The expected answer holds every line from the first line of the data below through the line containing "Answer: computed largest gap near EF 2.582", exactly as written, and no other line.

(Extracted records)
*** Begin section ***
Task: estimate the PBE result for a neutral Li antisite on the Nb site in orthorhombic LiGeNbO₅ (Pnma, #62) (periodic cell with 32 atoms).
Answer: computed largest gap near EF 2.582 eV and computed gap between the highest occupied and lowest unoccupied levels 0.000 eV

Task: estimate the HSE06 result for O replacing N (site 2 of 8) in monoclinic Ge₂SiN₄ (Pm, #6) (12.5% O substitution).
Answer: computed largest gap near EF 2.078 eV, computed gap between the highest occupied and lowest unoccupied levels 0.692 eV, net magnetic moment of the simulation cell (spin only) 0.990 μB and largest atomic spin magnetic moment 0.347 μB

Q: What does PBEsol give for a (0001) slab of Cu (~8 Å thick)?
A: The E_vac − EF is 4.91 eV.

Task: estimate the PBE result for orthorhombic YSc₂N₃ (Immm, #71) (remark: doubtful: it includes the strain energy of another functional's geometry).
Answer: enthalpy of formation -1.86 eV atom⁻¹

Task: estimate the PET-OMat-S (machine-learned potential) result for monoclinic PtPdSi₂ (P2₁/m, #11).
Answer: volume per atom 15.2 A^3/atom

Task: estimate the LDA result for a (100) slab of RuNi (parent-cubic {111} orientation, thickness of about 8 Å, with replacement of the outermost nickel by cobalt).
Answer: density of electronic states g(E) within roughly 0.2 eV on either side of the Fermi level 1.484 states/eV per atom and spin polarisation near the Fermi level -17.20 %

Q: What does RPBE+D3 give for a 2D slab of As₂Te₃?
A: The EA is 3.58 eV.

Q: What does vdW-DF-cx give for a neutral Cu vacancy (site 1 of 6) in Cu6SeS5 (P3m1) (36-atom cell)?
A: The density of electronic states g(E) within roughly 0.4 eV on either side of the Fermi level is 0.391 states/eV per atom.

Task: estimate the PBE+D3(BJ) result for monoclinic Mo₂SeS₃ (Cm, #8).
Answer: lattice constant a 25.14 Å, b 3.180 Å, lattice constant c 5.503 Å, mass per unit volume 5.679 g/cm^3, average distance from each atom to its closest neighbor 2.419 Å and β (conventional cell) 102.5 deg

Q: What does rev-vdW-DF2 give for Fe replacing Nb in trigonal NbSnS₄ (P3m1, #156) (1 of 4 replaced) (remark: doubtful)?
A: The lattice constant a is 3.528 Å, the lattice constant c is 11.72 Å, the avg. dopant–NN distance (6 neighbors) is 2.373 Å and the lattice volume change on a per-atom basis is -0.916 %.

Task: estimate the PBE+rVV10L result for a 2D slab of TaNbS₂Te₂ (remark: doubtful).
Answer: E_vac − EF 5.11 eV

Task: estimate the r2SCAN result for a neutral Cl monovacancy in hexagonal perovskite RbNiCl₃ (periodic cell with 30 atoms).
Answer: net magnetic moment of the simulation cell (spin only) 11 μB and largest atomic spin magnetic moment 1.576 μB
*** End section ***
Reply >>
Task: estimate the PBE result for a neutral Li antisite on the Nb site in orthorhombic LiGeNbO₅ (Pnma, #62) (periodic cell with 32 atoms).
Answer: computed largest gap near EF 2.582 eV and computed gap between the highest occupied and lowest unoccupied levels 0.000 eV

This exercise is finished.